> _Action item_: Find each line in the records below that contains the word "ordered", and copy it out.

[Saved entries]

◆ ◆ ◆ ◆

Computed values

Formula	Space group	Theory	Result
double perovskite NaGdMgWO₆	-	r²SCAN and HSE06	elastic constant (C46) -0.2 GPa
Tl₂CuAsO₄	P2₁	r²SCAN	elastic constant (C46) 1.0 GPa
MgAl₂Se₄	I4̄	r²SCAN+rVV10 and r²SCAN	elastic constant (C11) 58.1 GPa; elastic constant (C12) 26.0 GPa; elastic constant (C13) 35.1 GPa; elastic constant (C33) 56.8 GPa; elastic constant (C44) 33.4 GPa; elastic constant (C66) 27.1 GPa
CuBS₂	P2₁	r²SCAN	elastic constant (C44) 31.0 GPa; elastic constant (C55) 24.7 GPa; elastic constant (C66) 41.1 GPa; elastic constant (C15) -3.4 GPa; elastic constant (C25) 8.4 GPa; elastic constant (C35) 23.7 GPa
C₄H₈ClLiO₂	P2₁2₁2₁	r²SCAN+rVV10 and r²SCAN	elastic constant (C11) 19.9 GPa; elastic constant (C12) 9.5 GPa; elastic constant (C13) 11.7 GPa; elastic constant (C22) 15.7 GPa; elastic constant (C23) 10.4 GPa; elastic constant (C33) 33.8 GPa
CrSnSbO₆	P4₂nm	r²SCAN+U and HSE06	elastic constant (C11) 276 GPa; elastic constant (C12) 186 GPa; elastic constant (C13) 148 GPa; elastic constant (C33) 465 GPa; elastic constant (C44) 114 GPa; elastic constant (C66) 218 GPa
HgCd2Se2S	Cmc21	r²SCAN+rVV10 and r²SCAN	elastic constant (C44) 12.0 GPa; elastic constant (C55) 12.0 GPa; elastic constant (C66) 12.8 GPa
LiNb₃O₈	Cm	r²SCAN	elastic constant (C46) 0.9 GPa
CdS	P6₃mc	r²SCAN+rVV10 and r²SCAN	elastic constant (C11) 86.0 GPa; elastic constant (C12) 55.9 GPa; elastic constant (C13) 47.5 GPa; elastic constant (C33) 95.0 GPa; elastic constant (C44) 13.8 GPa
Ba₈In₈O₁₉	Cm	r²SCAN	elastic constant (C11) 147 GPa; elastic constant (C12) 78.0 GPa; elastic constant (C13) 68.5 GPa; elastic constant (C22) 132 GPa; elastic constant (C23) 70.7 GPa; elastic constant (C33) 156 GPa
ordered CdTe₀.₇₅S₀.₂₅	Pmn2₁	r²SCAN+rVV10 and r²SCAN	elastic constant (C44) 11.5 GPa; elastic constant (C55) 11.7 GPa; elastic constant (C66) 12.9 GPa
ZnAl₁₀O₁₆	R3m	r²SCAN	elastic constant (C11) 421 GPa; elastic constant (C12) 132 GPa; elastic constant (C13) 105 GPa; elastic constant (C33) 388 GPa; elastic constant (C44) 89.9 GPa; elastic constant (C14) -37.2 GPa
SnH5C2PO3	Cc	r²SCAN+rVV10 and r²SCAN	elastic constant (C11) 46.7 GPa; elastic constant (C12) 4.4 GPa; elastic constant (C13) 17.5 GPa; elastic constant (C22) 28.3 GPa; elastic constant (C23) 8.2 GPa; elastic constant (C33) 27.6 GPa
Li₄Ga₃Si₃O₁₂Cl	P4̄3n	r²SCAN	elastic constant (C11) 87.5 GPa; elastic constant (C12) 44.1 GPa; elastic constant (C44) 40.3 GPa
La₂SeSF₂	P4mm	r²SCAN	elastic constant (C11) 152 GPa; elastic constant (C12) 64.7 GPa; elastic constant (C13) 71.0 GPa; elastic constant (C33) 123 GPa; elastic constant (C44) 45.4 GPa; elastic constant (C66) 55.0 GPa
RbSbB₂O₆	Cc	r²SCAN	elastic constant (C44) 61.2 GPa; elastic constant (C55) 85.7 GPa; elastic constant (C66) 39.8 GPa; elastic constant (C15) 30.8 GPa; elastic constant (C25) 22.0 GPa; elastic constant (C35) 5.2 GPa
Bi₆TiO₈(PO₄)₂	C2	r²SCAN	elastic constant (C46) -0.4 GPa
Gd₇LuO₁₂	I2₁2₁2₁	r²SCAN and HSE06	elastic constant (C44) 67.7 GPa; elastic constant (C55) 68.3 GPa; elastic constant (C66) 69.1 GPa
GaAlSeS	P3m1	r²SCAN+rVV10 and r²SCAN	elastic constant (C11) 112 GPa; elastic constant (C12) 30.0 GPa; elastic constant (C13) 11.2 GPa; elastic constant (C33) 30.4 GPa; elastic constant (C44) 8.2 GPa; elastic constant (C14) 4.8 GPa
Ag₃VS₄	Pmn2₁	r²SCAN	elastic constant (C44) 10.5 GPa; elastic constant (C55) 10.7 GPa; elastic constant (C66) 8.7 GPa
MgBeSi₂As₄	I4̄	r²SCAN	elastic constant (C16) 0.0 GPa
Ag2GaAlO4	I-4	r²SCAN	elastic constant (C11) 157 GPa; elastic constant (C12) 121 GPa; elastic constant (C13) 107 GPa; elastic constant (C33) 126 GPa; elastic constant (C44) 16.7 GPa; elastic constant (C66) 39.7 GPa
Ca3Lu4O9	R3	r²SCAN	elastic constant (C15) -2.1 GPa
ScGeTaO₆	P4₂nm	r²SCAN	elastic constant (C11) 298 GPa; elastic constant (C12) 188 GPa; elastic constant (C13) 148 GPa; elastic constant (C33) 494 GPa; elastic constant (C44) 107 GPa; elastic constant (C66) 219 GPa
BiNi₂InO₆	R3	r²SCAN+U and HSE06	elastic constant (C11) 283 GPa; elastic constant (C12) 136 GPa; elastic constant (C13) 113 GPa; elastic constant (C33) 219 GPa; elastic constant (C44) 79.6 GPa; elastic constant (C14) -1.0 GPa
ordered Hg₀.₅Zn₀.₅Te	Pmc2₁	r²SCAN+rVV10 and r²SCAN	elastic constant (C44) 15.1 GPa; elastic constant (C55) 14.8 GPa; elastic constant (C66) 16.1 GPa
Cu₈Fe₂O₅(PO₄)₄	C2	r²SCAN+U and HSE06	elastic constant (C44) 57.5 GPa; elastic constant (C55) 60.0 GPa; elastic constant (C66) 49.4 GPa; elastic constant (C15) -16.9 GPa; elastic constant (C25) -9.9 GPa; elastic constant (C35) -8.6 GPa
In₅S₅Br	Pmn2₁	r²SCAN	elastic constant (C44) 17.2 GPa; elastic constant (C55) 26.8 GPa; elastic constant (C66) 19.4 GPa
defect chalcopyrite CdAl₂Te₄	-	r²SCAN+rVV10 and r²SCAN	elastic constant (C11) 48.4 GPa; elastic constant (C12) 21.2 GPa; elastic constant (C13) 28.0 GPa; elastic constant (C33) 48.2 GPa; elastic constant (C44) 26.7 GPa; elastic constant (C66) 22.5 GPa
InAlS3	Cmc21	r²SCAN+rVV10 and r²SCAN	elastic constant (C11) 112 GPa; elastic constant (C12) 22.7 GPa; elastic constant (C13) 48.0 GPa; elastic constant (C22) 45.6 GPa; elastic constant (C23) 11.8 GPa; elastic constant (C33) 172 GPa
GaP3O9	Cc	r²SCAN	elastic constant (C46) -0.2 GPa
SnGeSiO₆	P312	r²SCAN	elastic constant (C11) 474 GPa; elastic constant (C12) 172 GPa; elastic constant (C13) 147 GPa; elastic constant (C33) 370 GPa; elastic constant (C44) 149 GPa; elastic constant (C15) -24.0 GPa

◆ ◆ ◆ ◆

> _Output of the task_:
ordered CdTe₀.₇₅S₀.₂₅	Pmn2₁	r²SCAN+rVV10 and r²SCAN	elastic constant (C44) 11.5 GPa; elastic constant (C55) 11.7 GPa; elastic constant (C66) 12.9 GPa
ordered Hg₀.₅Zn₀.₅Te	Pmc2₁	r²SCAN+rVV10 and r²SCAN	elastic constant (C44) 15.1 GPa; elastic constant (C55) 14.8 GPa; elastic constant (C66) 16.1 GPa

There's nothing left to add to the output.